--- THE TASK ---
Once the line containing "Task: estimate the r²SCAN+rVV10//rev-vdW-DF2" is found in the entries below, restate it and each following line word for word, stopping after the line containing "Answer: reverse barrier".

*** Opening of INPUT ***

DFT results

Task: estimate the r²SCAN+rVV10//rev-vdW-DF2 result for the reaction O2* → 2 O* on Ru(0001) precovered with 1.3 chd per nm² (1.59 nm² cell, chd: 1,3-cyclohexadiene) (remark: the same calculation in rev-vdW-DF2 missed its lab check on clean surfaces' barriers; the search may have missed a lower arrangement of the layer; the saddle is mainly another motion than the bond's breaking).
Answer: reverse barrier referenced to the products adsorbed separately 4.06 eV

Q: What does r²SCAN+rVV10 give for the etch step (*N)2(*NH)SiF + HF(g) + H2O(g) → (*N)2SiF2···*NH2 + H2O(g) (HF adding across the Si-N back bond (to *NH), with H2O as the proton's relay) on β-Si₃N₄(0001) with surface group densities of 6.0 nm⁻² for OH and 6.0 nm⁻² for NH (1.50 nm² surface cell) (remark: the surface is metastable, as it has a lower form)?
A: The Δμ_z per cell (TS − initial surface, z pointing out of the surface) is 0.26 e Å and the change in supercell dipole along the outward surface normal, from the pre-reaction surface to the post-reaction surface free of gaseous products is 0.13 e Å.

Task: estimate the r²SCAN+rVV10 with PBEsol's Born charges and ε∞ result for the 16-formula-unit anatase TiO₂ cell containing 2 Al_Ti and 1 oxygen vacancy (V_O) (stress-free P1 structure, one SQS configuration, indexed on the ideal anatase cell with a ≤ b, 0 K single-domain value at constant strain) (remark: this method missed its lab check).
Answer: dielectric constant along b between fields of ±1 MV/cm 41.6, electric-field-induced polarisation at 1 MV/cm along the stiffer of +b and −b 3.57 μC/cm2, dielectric energy density at 1 MV/cm applied in the less easily polarised sense of the b axis 1.78 J/cm³, b-axis polarisation at 1 MV/cm relative to zero field (softer sense) 3.61 μC/cm2 and stored energy density ∫E dP from 0 to 1 MV/cm along b, on the softer side of the P–E curve 1.81 J/cm³

Task: estimate the HISS result for Se on O's site in α-quartz SiO2 (P3221) (net spin 2 μB at charge +2 and 1 μB at charge +1, in a metastable form at charge +1) (remark: the spin is unsure; such values missed their lab check).
Answer: ΔE_rel at q = +2, initial geometry q = +1 1.09 eV, Huang–Rhys factor for lattice relaxation after the charge-state change +1 → +2, evaluated in charge state +2 31, ħΩ (charge +2, +2/+1 configuration coordinate) 26 meV, ΔE_rel at q = +1, initial geometry q = +2 1.12 eV, Huang–Rhys factor for lattice relaxation after the charge-state change +2 → +1, evaluated in charge state +1 33 and ħΩ (charge +1, +2/+1 configuration coordinate) 26 meV

Task: estimate the PBEsol on r²SCAN+rVV10 geometries result for a tetragonal P4mm PbTiO₃(001) ferroelectric capacitor with Pt(001) electrodes under short-circuit boundary conditions (17 cation planes thick, ending in PbO, fcc Pt strained to fit the film, abrupt single-domain model, with Sr in place of all the outermost cations at its top interface) (remark: not checked against measurements; carriers spilled into the film in r2SCAN+rVV10, so barriers and fields reflect a pinned band edge, not the interface; such voltages were far off in lab checks, mostly with the wrong sign).
Answer: built-in potential difference at zero D field (electron SBH, top minus bottom) -0.44 V

Q: What does r²SCAN give for an In atom (neighbours O at 2.09, 2.11, 2.11, 2.19 and 2.34 Å; nearest metal In at 3.05 Å; 2.17 Å from the defect) at an O vacancy (charge +1; the missing O was bonded to 2 In and 1 Ga; nearest metals Ga at 2.0 Å, In at 2.1 Å, In at 2.2 Å, Ga at 3.7 Å and In at 3.7 Å) in amorphous indium-gallium oxide (1:1 In:Ga) (remark: a learned potential made the glass; this form is never the stable one in HSE06)?
A: The spin-up minus spin-down s-electron count in the atomic PAW sphere is 0.018 electrons, the p contribution to the atom's net spin in its projector augmented-wave (PAW) sphere is 0.015 electrons and the d component of the site-projected spin magnetisation (PAW sphere) is 0.005 electrons.

Q: What does harmonic transition-state theory on r²SCAN+rVV10//rev-vdW-DF2 give for the reaction Ta(HI)NI3* → TaNI3* + HI* on N-terminated ε-TaN(10-11) (remark: the same calculation in rev-vdW-DF2 missed its lab check on barriers; the path may rise further; only an estimate, as no saddle converged)?
A: The log10 of the forward rate coefficient in s⁻¹ at 200 °C is 12.2, the log10 of the forward rate coefficient in s⁻¹ at 300 °C is 12.2, the log10 of the forward rate coefficient in s⁻¹ at 400 °C is 12.2 and the 300 °C reverse rate constant per site at unit coverages, log10(k/s⁻¹) is -4.5.

Q: What does ωB97M-V//ωB97X-D3(BJ) give for the gas-phase dissociation SiMe2(OSiMe3)⁺ → SiMe2⁺ + OSiMe3 (remark: not checked against measurements)?
A: The dissociation energy at 0 K is 6.54 eV.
DFT results

Crystal; Symmetry; Method; Remark; Result; observed
LaMg2TaN4; Pmn21; r²SCAN; -; "conduction-band density-of-states effective mass 0.58 m₀; effective conduction band density of states (300 K) 1.1e+19 per cm³; E_CB2 − E_CB1 0.42 eV; hole mass 1.8 m₀; hole DOS effective mass 3.2 m₀; effective density of states in the valence band at 300 K 1.4e+20 per cm³"; -
tetragonal Ga4Ru5V; P4/mmm; r²SCAN; -; "vanadium 3d occupation number per atom 3.7; EF-referenced center of mass of the occupied V 3d partial DOS -2.98 eV; ruthenium 4d occupation number per atom 7.4; EF-referenced center of mass of the occupied Ru 4d partial DOS -2.41 eV; gallium 4s occupation number per atom 1.0; EF-referenced center of mass of the occupied Ga 4s partial DOS -7.56 eV"; -
CuIrTe4; C2/m; r²SCAN+rVV10; -; "mean Bader effective charge QB of Cu 0.16 e; mean Bader effective charge QB of Ir -0.39 e; mean Bader effective charge QB of Te 0.06 e"; -
monoclinic AuBa4Pt; C2/c; r²SCAN+rVV10; -; "Ba-5d N(EF) per eV per Ba atom 0.74; Pt-5d N(EF) per eV per Pt atom 0.052; Au-5d N(EF) per eV per Au atom 0.019"; -
Na3MoF6; P21/c; r²SCAN+U; -; "depth of the other spin channel's band edge below the valence band maximum 3.18 eV; opposite-spin conduction band edge above the CBM 0.28 eV"; -
tetragonal CaCdF6Fe; P4_2nm; r²SCAN+U; -; "EFG tensor eigenvalue Vzz for Ca 2.71 ×10²¹ V/m²; asymmetry parameter of the electric field gradient at Ca 0.21; Ca quadrupolar coupling magnitude 2.68 MHz; highest zero-field quadrupole resonance frequency of the Ca nuclei 0.571 MHz; EFG tensor eigenvalue Vzz for Cd 6.37 ×10²¹ V/m²; asymmetry parameter of the electric field gradient at Cd 0.34"; -
CaGaAl; P-6m2; r²SCAN; -; interband ε2 averaged over 800–2500 nm 4.8; -
CaAcPS; R3m; r²SCAN+rVV10; -; "calculated minimum direct band gap 1.45 eV; bandgap calculated with spin–orbit coupling (SOC) 1.17 eV"; -
monoclinic In2O3; C2/m; r²SCAN; elastically unstable; C46 5.6 GPa; -
K3Bi2V3O12; C2/c; r²SCAN; -; "me* at 8° from c 2.6 m₀; electron effective mass along b 2.7 m₀; conduction-band effective mass 8° off the bc-plane normal 14 m₀"; -
monoclinic Cr2Na2S6Ti; C2/m; r²SCAN; -; "Cr quadrupolar coupling magnitude 3.07 MHz; highest zero-field quadrupole resonance frequency of the Cr nuclei 1.55 MHz; EFG tensor eigenvalue Vzz for Ti -0.57 ×10²¹ V/m²; asymmetry parameter of the electric field gradient at Ti 0.16; Ti quadrupolar coupling magnitude 3.43 MHz; highest zero-field quadrupole resonance frequency of the Ti nuclei 0.732 MHz"; -
NiAs-type SbTi; P6_3/mmc; r²SCAN; -; N(EF) 0.77 per eV per atom; -
Tl2Ce2MnS6; C2/m; r²SCAN+rVV10; -; electron effective mass along b 48 m₀; -
cubic MgNSc3; Pm-3m; r²SCAN; -; "R at λ = 450 nm 37 %; R at λ = 550 nm 43 %; R at λ = 633 nm 45 %; R at λ = 650 nm 44 %"; -
trigonal Cl6KScSr; P-31c; r²SCAN+rVV10 shifted to the HSE06 gap; -; "ordinary refractive index at 589 nm 1.68; refractive index n in the crystallographic c direction at λ = 589 nm 1.67"; -
Mg2Zn3SeS4; I-4m2; r²SCAN; -; "C11 114 GPa; C12 31.0 GPa; C13 56.2 GPa; C33 92.2 GPa; C44 34.4 GPa; C66 15.9 GPa"; -
orthorhombic AgRbTe2Zn; Cmme; HSE; -; calculated Eg 2.39 eV; -
tetragonal CuFeMn2N; P4/mmm; r²SCAN; -; "saturation magnetization 1.93 T; P(EF) -43 %"; -
orthorhombic Ge4Mg4Sr3; Immm; r²SCAN; -; "onset of interband transitions 0.34 eV; solar-weighted absorptance of an optically thick sample 52 %; daylight transmission at 10 nm thickness 17 %; hyperbolic bandwidth 0.00 eV; interband ε2 averaged over 800–2500 nm 3.3"; -
trigonal Cs3O6RbTe2; P-3m1; HSE; -; calculated Eg 4.65 eV; -
tetragonal Br5GaIn4; I4/m; HSE; -; "calculated minimum direct band gap 1.87 eV; bandgap calculated with spin–orbit coupling (SOC) 1.84 eV"; -
rhombohedral O3SiSn; R-3; r²SCAN+rVV10 shifted to the HSE06 gap; -; "calculated absorption onset relative to the band gap 1.56 eV; lowest photon energy with direct absorption coefficient α_dir ≥ 10 μm⁻¹ 3.99 eV; absorption coefficient at 589 nm from direct transitions 0.00 per μm; photovoltaic efficiency limit of a 0.5 μm film from direct optical transitions 0.0 %"; -
triclinic B2FeO6Sn; P-1; r²SCAN+U; -; "valence-band hole effective mass at an angle of 9° to a 24 m₀; hole effective mass mh* at 9° to the [111] axis 31 m₀"; -
V2Mn3Al; P4/mmm; r²SCAN; -; net spin moment 0.72 μ_B/atom; -
orthorhombic Cl2Cs3ORb; Immm; r²SCAN+rVV10; -; volume 37.3 Å^3/atom; -
Sc2MgCu2; P4/mbm; r²SCAN; -; "scandium 3d occupation number per atom 2.0; EF-referenced center of mass of the occupied Sc 3d partial DOS -1.65 eV; copper 3d occupation number per atom 9.7; EF-referenced center of mass of the occupied Cu 3d partial DOS -3.43 eV"; -
Ti2Rh; I4/mmm; r²SCAN; -; "R at λ = 450 nm 55 %; R at λ = 550 nm 65 %; R at λ = 633 nm 60 %; R at λ = 650 nm 59 %"; -
CuPtAsS2; Cmc21; r²SCAN; -; "modulus of rigidity (G) 52.6 GPa; elastic modulus 138 GPa; Poisson ratio (ν) 0.31; D_calc 7.55 g/cc; bulk modulus (K) 119 GPa; elastic anisotropy (universal index) 0.46"; CuPtAsS2 (daomanite, Ama2): density = 7.57 g/cm³
tetragonal HfO4Zr; I4_1/a; HSE; -; calculated Eg 5.98 eV; -
triclinic C12H15ClN2O2S; P-1; r²SCAN+rVV10; -; effective mass of electrons 7.30 m₀; -
orthorhombic Ba2Ga4Rh5; Fmmm; r²SCAN; -; "C44 45.3 GPa; C55 52.3 GPa; C66 41.1 GPa"; -
rhombohedral CaPdPt2; R-3m; r²SCAN; -; enthalpy of formation -0.78 eV atom⁻¹; -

*** Close of INPUT ***

--- EXERCISE ANSWER ---
Task: estimate the r²SCAN+rVV10//rev-vdW-DF2 result for the reaction O2* → 2 O* on Ru(0001) precovered with 1.3 chd per nm² (1.59 nm² cell, chd: 1,3-cyclohexadiene) (remark: the same calculation in rev-vdW-DF2 missed its lab check on clean surfaces' barriers; the search may have missed a lower arrangement of the layer; the saddle is mainly another motion than the bond's breaking).
Answer: reverse barrier referenced to the products adsorbed separately 4.06 eV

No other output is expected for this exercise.